Exercise aim: Could you print exactly the lines of the listing below, starting at the line that has "distance 2.32 Å" and ending at the line that has "CaGaSiSr; No. 38;", and only those lines?

++++ Stored data ++++

{"formula": "ScInN2", "sg": "P4/mmm", "xc": "GGA-PBEsol", "remark": "doubtful", "hole effective mass mh* harmonically averaged over directions [m_e]": 0.519}
{"formula": "Be10ZnCdO12", "sg": "P1", "xc": "GGA-PBE", "remark": "doubtful", "hole effective mass mh* harmonically averaged over directions [m_e]": 1.765}
{"formula": "HgSbS3", "sg": "P-1", "xc": "PBE+D3(BJ)", "hole effective mass mh* harmonically averaged over directions [m_e]": 0.530}
{"formula": "HfSnSO3", "sg": "Cm", "xc": "r²SCAN", "hole effective mass mh* harmonically averaged over directions [m_e]": 1.704}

* C10H21Cl2N3OPt in P-1, no. 2: r2SCAN+rVV10 N–H nearest-neighbor distance 1.03 Å, H–C nearest-neighbor distance 1.09 Å, C–O nearest-neighbor distance 1.24 Å, N–C nearest-neighbor distance 1.33 Å, N–Pt nearest-neighbor distance 2.03 Å, Pt–Cl nearest-neighbor distance 2.32 Å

Compound; Space group; System; Functional; Remark; Result
S₂SnSr(100) slab; No. 31; 6.2 Å slab; HISS; -; theoretical Eg 0.00 eV
SrPt2CuSi2; P-3m1; Pb substituting for Si, 1 in 8; PBEsol; doubtful: it relaxed to a cell whose proportions differ from the given one's by over 8%; electronic density of states near the Fermi level (within about 0.4 eV) 0.350 states/eV per atom
LaZrTaN3; P21/m; neutral La vacancy, 24-atom cell, from the pure elements; PBEsol; -; energy of formation 4.05 eV
CaGaSiSr; No. 38; Ca-site Ta, 1/7 substitution; HSE06; -; electronic density of states near the Fermi level (within about 0.4 eV) 0.337 states/eV per atom
Ta2NbWIr; Fmm2; -; r2SCAN; -; "electronic density of states near the Fermi level (within about 0.4 eV) 0.577 states/eV per atom; energy of mixing ΔE_mix (reference states: Ta₂W₂Ir and Ta₂Nb₂Ir, both in space group I4/mmm) -28.01 meV per atom"
CuPN2; I-42d; Bi substituting for P, 1 in 8; HSE06; -; "a 4.538 Å; c-axis lattice parameter 7.884 Å; doped-site bond distance d_avg, averaged over the 4 nearest neighbours 2.053 Å; relative variation of the volume per atom 5.670 %"
CdSn3O4; P21/m; neutral O vacancy (site 4 of 4), 32-atom cell, from the pure elements; optB86b-vdW; doubtful: it includes the strain energy of another functional's geometry; energy of formation 3.99 eV
BGa₄P₅(112̄0) slab; No. 160; 5.6 Å slab; LDA; -; ionization energy 5.18 eV
Te₄Ti₅(101) slab; No. 87; 6.9 Å slab; LDA; -; theoretical Eg 0.00 eV
CoCs₂Pd₂S₄; No. 69; neutral Cs monovacancy, 36-atom host supercell; r2SCAN; -; "average outward displacement of the defect's nearest neighbors -0.037 Å; largest atomic shift in the host crystal 0.340 Å"
roterbärite (BiCuPdSe₃); -; (010) slab, 7.9 Å slab; PBEsol; -; ionization energy 5.18 eV
ordered TaW₂.₅Mo₀.₅; No. 55; neutral Ta monovacancy, 32-atom cell, chemical potentials of the pure elements; MACE-MPA-0 (machine-learned potential); -; energy of formation 4.32 eV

DFT results

crystal; symmetry; case; method; remark; result
the reaction NH3* + O* → NH2* + OH* on Al-terminated γ-TiAl(110); -; -; harmonic transition-state theory on RPBE//rev-vdW-DF2; "the surface itself rearranges; a lower minimum lies just before the saddle"; "log10 of the forward rate constant in s⁻¹ (200 °C, per site at unit coverages) -1.2; log10 of the forward rate constant in s⁻¹ (300 °C, per site at unit coverages) 1.1; log10 of the forward rate constant in s⁻¹ (400 °C, per site at unit coverages) 2.7"
the gas-phase reaction GeH4 + NH3 → GeH3(NH2) + H2; -; -; ωB97M-V//PBE0-D3(BJ); not checked against measurements; "reaction enthalpy at 298 K 20.3 kJ/mol; Gibbs energy of reaction at 298 K and 1 bar 21 kJ/mol; Gibbs energy of reaction at 500 K and 1 bar 21 kJ/mol; Gibbs energy of reaction at 700 K and 1 bar 20 kJ/mol"
Si vacancy close to the interface of a Si0.75Ge0.25 epilayer pseudomorphically strained to Si(001); -; site with 4 bonded Si neighbours, 2.0 Å into Si from interface 1; DFT-HSE06; "one site in one model; a nearby site is lower; a lower state of another sort isn't counted; this method missed its lab check; includes rebonding"; "vertical level above valence band of Si0.75Ge0.25 (charge -1 to -2) 0.97 eV; relaxation energy after the vertical transition (charge -1 to -2) 0.36 eV; vertical level above valence band of Si0.75Ge0.25 (charge -2 to -1) 0.45 eV; relaxation energy after the vertical transition (charge -2 to -1) 0.16 eV; mass-weighted displacement ΔQ between the charge states (-1/-2) 6.9 amu^½ Å"
ferroelectric orthorhombic HfO2; -; vacancy–H complex (V(O)–H(i)), global-minimum configuration found for each charge state; DFT-HSE06; not checked against measurements; "lowest principal value of the elastic dipole (positive if it expands the crystal) (charge -1, Fermi level at the valence band top) -1.0 eV; middle principal value of the elastic dipole (positive if it expands the crystal) (charge -1, Fermi level at the valence band top) 1.8 eV; highest principal value of the elastic dipole (positive if it expands the crystal) (charge -1, Fermi level at the valence band top) 3.8 eV"
gas-phase dissociative ionization e⁻ + LaCl3(NCMe) → LaCl2(NCMe)⁺ + Cl + 2 e⁻; -; NCMe: acetonitrile; r2SCAN-D4//ωB97X-D3(BJ); not checked against measurements; thermochemical threshold energy at 0 K 10.37 eV
gas-phase reaction MoH2F⁻ → MoH2 + F⁻; -; -; ωB97M-V//ωB97X-D3(BJ); not checked against measurements; dissociation energy at 0 K 3.31 eV
a parallel bilayer of MoS2 sliding from AbA BcB to AbA CaC stacking; -; under a vertical pressure of 2 GPa, sites lettered from the bottom, anions in capitals; rev-vdW-DF2; "not checked against measurements; sensitive to the choice of valence shells"; "energy of a shear domain wall (Frenkel-Kontorova model) 1.263 eV/nm; energy of a tensile domain wall (Frenkel-Kontorova model) 2.041 eV/nm; width of a tensile domain wall (Frenkel-Kontorova model) 4.69 nm"
the reaction Ru(CH2CHCHCH2)(PhEt)(g) + 16 CH3CH2OH(g) → Ru(s) + 16 CH3CHO(g) + 12 CH4(g); -; PhEt: ethylbenzene; CCSD(T) with measured sublimation enthalpies; -; reaction enthalpy at 298 K 0.37 eV
Fd-3m Ge_(1−x)P_x with x = 1.56% (6.8×10²⁰ substitutional P atoms per cm³); -; periodic arrangement of neutral dopant atoms, cell size and shape as in the undoped r2SCAN bulk; DFT-r2SCAN; rough, as the carriers share unlike valleys; "mean linear lattice strain if the cell were freed 0.061 %; linear lattice strain per dopant density 0.89 Å³"
gas-phase reaction Ta(NtBu)(OtBu)3 → Ta(NtBu)(OtBu)2 + OtBu; -; -; ωB97M(2)//PBE0-D3(BJ); not checked against measurements; bond dissociation enthalpy at 298 K 492.9 kJ/mol
gas-phase reaction CrCp2 + NH3 → CrCp(NH2) + CpH; -; -; CCSD(T)//PBE0-D3(BJ); "not checked against measurements; a ground state's spin is unsure; the program warned about an electronic state; the products need a change of spin; the barrier from the reactants' complex may be much higher"; activation enthalpy at 298 K (one step, from separated reactants) 119.4 kJ/mol
an isolated pair of neutral Ne and Ta atoms; -; lowest electronic state found, head-on collision, by centre-of-mass energy; scalar-relativistic MP2; "not checked against measurements; lacks spin-orbit coupling, which matters here"; "distance of closest approach (at 1 eV) 2.047 Å; distance of closest approach (at 3 eV) 1.753 Å; distance of closest approach (at 10 eV) 1.466 Å; distance of closest approach (at 30 eV) 1.213 Å; distance of closest approach (at 100 eV) 0.937 Å; distance of closest approach (at 300 eV) 0.714 Å"
InGaZnO4; P2/m; N on O's site, Ga and Zn ordered in rows, charge +1, spin 1, on the O site with 2 Ga and 2 Zn at a mean 1.99 Å, about Cs symmetry, nucleus: Ga with 4 O at 1.84 to 1.88 Å, 2.67 Å from the atom with the most spin; DD-PBE0 on HSE06 geometries; this charge is never the stable one; "quadrupole coupling eQVzz/h of ⁶⁹Ga -8.17 MHz; net spin on the atom (in its Voronoi cell) -0.001 electrons"
reaction Ir(MeCp)(cod)(g) + 75/2 O3(g) → Ir(s) + 14 CO2(g) + 75/2 O2(g) + 19/2 H2O(g); -; cod: 1,5-cyclooctadiene; ωB97M(2) with measured sublimation enthalpies; the same calculation in ωB97M-V missed its lab check; reaction enthalpy at 298 K -149.95 eV
formation of CH3C(O)CHC(CH2)O* and H* from acac* on the Pt(111) slab; -; acac: acetylacetonate; optB88-vdW//rev-vdW-DF2; not checked against measurements; reaction energy (each species adsorbed separately) -0.17 eV
orthorhombic Si2Ti; No. 63; Ni substituting for Si, Si site, Wyckoff 4c, nearest neighbor Si, dNN = 2.51 Å; LAK + defect scattering theory; not checked against measurements; residual resistivity in the dilute limit (averaged over directions) 47.1 μΩ cm per at.%
gas-phase reaction SO2Cl2 → SO2Cl + Cl; -; -; PBE0-D3(BJ); -; "S-Cl distance to the leaving ligand in the reactant 2.013 Å; total Wiberg-Mayer bond order to the leaving ligand 0.70; relaxed force constant of the bond that breaks 253 N/m; Bader charge on the leaving ligand in the reactant -0.20 e; electronic dissociation energy to unrelaxed fragments 263 kJ/mol"
atomic Cl adsorbed on Ni/Si-terminated NiSi(111) precovered with 2.6 Si per nm²; -; 1.16 nm² cell; rev-vdW-DF2; -; "net Bader charge on the adsorbate -0.73 e; work function change on adsorption 0.19 eV; highest harmonic wavenumber of the adsorbate 317 cm-1"
subsurface interstitial H under the Si-terminated CoSi2(111) surface; -; 2.0 H atoms/nm², most stable site 2.58 to 5.16 Å deep; BEEF-vdW on rescaled rev-vdW-DF2 geometries; "the same calculation in rev-vdW-DF2 missed its lab check on pure metals; the thin clean slab is slightly more stable with its upper planes slid"; "absorption energy (H taken from gaseous ½ H2, negative if exothermic) 1.05 eV; energy relative to H on the surface 1.26 eV"
(001)-(2×1) surface of Si, clean away from the reaction site; -; "reaction CH2CH(CH3)2* → H* + CH2C(CH3)2(g) (β-hydride elimination; the group's β H atom goes to a surface Si atom that is two bonds from its site) at the two atoms of one dimer (Si-CH2CH(CH3)2 and Si-H), slab model with a 2.36 nm² lateral cell"; transition-state theory on HSE06-D3(BJ)//r2SCAN+rVV10; "not checked against measurements; a state with two lone dangling bonds may have a lower, spin-polarized form; the products lie above the transition state"; "log10 of the rate constant of crossing the barrier in s⁻¹ (400 °C) 3.2; log10 of the rate constant of crossing the barrier in s⁻¹ (600 °C) 5.6; log10 of the rate constant of crossing the barrier in s⁻¹ (800 °C) 7.1; log10 of the rate constant of crossing the barrier in s⁻¹ (1000 °C) 8.1"
SiO2 on the polar faces of 4H-SiC (model 3); -; "added F atom (bonded to 1 C at 1.43 Å; 0.7 Å into the amorphous SiO2 from the interface at the C face (000-1) of 4H-SiC) at a C dangling bond (backed by three Si) with added F (charge 0; at the interface at the C face (000-1) of 4H-SiC) in a stack"; HSE06 ΔSCF; "atoms' shifts narrowly missed their lab check; one small model of the interface"; core-level F 1s binding energy (from the valence band maximum of 4H-SiC, calibrated to one measured line) 684.02 eV
TaSi2; P6222; Mo on Si's site, rich limits set by the pure elements or spontaneous vacancies, ignoring other compounds; PBEsol on r2SCAN geometries; not checked against measurements; "solution energy (Ta-rich, Mo from bulk Mo) 1.59 eV; solution energy (Si-rich, Mo from bulk Mo) 2.46 eV"
h-BN; -; Ru substituting for B; G₀W₀@r2SCAN + r2SCAN+rVV10 relaxation energies; "less sure for a partly filled d or f shell; the host's gap may be too narrow; not converged with the cell's size; not checked against measurements"; "transition level above valence band (+1/0) 2.19 eV; transition level above valence band (0/-1) 3.76 eV; transition level above valence band (-1/-2) 5.61 eV"
clean Mo(110); -; "reaction NMe2* → NMe* + CH3* (ligand's decomposition on a metal; following HNMe2 → NMe2* + H), slab model with a 1.12 nm² lateral cell"; transition-state theory on r2SCAN+rVV10; -; "log10 of the rate constant of crossing the barrier in s⁻¹ (100 °C) -4.0; log10 of the rate constant of crossing the barrier in s⁻¹ (200 °C) -0.4; log10 of the rate constant of crossing the barrier in s⁻¹ (300 °C) 2.0; log10 of the rate constant of crossing the barrier in s⁻¹ (400 °C) 3.7"
a-Si2N2O surface with 1.7 NH2 nm⁻², 3.4 OH nm⁻² and 3.4 NH nm⁻²; -; reaction O-H* + HfCp(NMe2)3 → O-Hf(C5H5)(NMe2)2* + HNMe2 (HfCp(NMe2)3 = (cyclopentadienyl)tris(dimethylamido)hafnium), 1.18 nm² surface unit cell, gas-phase pressure of 10 Pa; transition-state theory on optB88-vdW//r2SCAN+rVV10; "r2SCAN+rVV10 missed its lab check on sticking probabilities; its edge-sharing tetrahedra may be unusually reactive; one patch of a glass that a learned potential made; the slab has a lower form"; "log10 of the net rate per site in s⁻¹, ignoring competing reactions (150 °C) 4.1; log10 of the net rate per site in s⁻¹, ignoring competing reactions (250 °C) 4.1; log10 of the net rate per site in s⁻¹, ignoring competing reactions (350 °C) 4.0; log10 of the net rate per site in s⁻¹, ignoring competing reactions (450 °C) 3.8"
ring fragment cyclo[CH(SiH2)CHCHCHCH] adsorbed on the Si-terminated Mo5Si3(110) facet; -; -; r2SCAN+rVV10//rev-vdW-DF2; the same calculation in rev-vdW-DF2 missed its lab check; formation energy (against SiH4(g), CH4(g) and H2(g)) 4.54 eV
hexagonal layered GaN with the atomic layers fixed flat; -; epitaxially strained to the (0001) plane of the wurtzite phase at +3% biaxial strain; r2SCAN+rVV10; not checked against measurements; "lattice constant a 3.272 Å; lattice constant c 4.775 Å"
amorphous In-Zn oxide (In:Zn = 1:1); -; "Zn atom (bonded to 4 O; 2.47 Å from the defect) at interstitial H (charge +1; as a hydroxyl; nearest metals Zn at 2.3 Å, Zn at 2.5 Å, In at 2.6 Å, Zn at 2.9 Å and In at 2.9 Å)"; DFT-r2SCAN; "not checked against measurements; a learned potential made the glass; without the cell's charged background, about 0.2 eV higher per unit of positive charge; with the core hole its sign may differ"; "initial-state Zn 1s binding-energy shift (relative to its element's mean in the defect-free film) 0.00 eV; initial-state Zn 1s binding-energy shift (relative to the same atom without the defect) 0.20 eV"
GaAl7N8; Cm; Ru on Ga's site, an ordered alloy; r2SCAN with HSE06 band edges; "less sure for a partly filled d or f shell; the host's gap may be too narrow"; "transition level above valence band (-1/-2) 4.30 eV; transition level below conduction band (-1/-2) 0.92 eV"
tetragonal O3SrTi; No. 140; Al substituting for Ti, charge +1, spin 1, about C1 symmetry, nucleus: O with 2 Ti at 1.90 to 2.04 Å and 2 Sr at 2.67 to 2.72 Å, 2.72 Å from the atom with the most spin, mean of 2 alike; DFT-HSE06; some of the distortion may be the host's own; "isotropic ¹⁷O hyperfine coupling a -3.99 MHz; axial ¹⁷O hyperfine coupling b (A∥ = a + 2b) -4.65 MHz; quadrupole coupling eQVzz/h of ¹⁷O -1.49 MHz; field-gradient asymmetry η 0.77; net spin on the atom (in its Voronoi cell) 0.053 electrons; net s spin on the atom (in its PAW sphere) 0.001 electrons"
elementary step CCHCCHCO* + * → CHCCHC* + CO* on Co(0001); -; -; optB88-vdW//rev-vdW-DF2; not checked against measurements; reaction energy (each species adsorbed separately) -0.59 eV
AsH3 adsorbed on hydroxylated rutile SnO2(110), with 4.7 terminal OH and 4.7 bridging OH per nm²; -; coverage 0.78 per nm², reacted: split into AsH2 (on O) and H (on O), 1 As-H bond opened; r2SCAN+rVV10; "not checked against measurements; electrons probably enter the slab's conduction band, so it's sensitive to the cell and method; depends on the slab's thickness; other products may be lower"; reactive adsorption energy from the gas (negative if exothermic) 0.68 eV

++++

Response box:
* C10H21Cl2N3OPt in P-1, no. 2: r2SCAN+rVV10 N–H nearest-neighbor distance 1.03 Å, H–C nearest-neighbor distance 1.09 Å, C–O nearest-neighbor distance 1.24 Å, N–C nearest-neighbor distance 1.33 Å, N–Pt nearest-neighbor distance 2.03 Å, Pt–Cl nearest-neighbor distance 2.32 Å

Compound; Space group; System; Functional; Remark; Result
S₂SnSr(100) slab; No. 31; 6.2 Å slab; HISS; -; theoretical Eg 0.00 eV
SrPt2CuSi2; P-3m1; Pb substituting for Si, 1 in 8; PBEsol; doubtful: it relaxed to a cell whose proportions differ from the given one's by over 8%; electronic density of states near the Fermi level (within about 0.4 eV) 0.350 states/eV per atom
LaZrTaN3; P21/m; neutral La vacancy, 24-atom cell, from the pure elements; PBEsol; -; energy of formation 4.05 eV
CaGaSiSr; No. 38; Ca-site Ta, 1/7 substitution; HSE06; -; electronic density of states near the Fermi level (within about 0.4 eV) 0.337 states/eV per atom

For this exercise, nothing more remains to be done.